About this task — Provide a character-exact reproduction of the lines from the line with "[r2SCAN+rVV10 shifted to" to the end of the entries.

Material provided —
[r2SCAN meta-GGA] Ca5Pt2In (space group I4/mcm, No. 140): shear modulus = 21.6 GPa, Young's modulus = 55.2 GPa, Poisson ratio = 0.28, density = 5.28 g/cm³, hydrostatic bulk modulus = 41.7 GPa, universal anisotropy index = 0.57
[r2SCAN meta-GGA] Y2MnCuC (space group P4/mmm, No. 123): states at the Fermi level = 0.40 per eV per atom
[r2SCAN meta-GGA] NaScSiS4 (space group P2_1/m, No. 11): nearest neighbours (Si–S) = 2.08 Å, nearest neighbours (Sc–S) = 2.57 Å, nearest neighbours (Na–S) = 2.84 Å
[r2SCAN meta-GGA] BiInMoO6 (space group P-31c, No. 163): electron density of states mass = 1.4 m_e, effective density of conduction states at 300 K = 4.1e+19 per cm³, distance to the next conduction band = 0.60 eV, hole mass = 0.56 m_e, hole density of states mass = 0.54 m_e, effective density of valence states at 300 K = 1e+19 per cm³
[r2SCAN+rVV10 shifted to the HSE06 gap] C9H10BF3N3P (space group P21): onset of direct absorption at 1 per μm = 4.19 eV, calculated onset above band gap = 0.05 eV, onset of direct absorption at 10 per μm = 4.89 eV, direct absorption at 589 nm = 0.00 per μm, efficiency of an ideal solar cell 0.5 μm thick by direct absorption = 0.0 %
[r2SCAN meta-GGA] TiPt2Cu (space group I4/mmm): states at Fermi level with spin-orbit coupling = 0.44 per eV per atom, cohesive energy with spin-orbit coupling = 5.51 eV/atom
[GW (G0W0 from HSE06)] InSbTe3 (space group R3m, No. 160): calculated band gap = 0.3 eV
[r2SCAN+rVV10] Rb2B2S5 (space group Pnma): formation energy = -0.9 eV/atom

Written response —
[r2SCAN+rVV10 shifted to the HSE06 gap] C9H10BF3N3P (space group P21): onset of direct absorption at 1 per μm = 4.19 eV, calculated onset above band gap = 0.05 eV, onset of direct absorption at 10 per μm = 4.89 eV, direct absorption at 589 nm = 0.00 per μm, efficiency of an ideal solar cell 0.5 μm thick by direct absorption = 0.0 %
[r2SCAN meta-GGA] TiPt2Cu (space group I4/mmm): states at Fermi level with spin-orbit coupling = 0.44 per eV per atom, cohesive energy with spin-orbit coupling = 5.51 eV/atom
[GW (G0W0 from HSE06)] InSbTe3 (space group R3m, No. 160): calculated band gap = 0.3 eV
[r2SCAN+rVV10] Rb2B2S5 (space group Pnma): formation energy = -0.9 eV/atom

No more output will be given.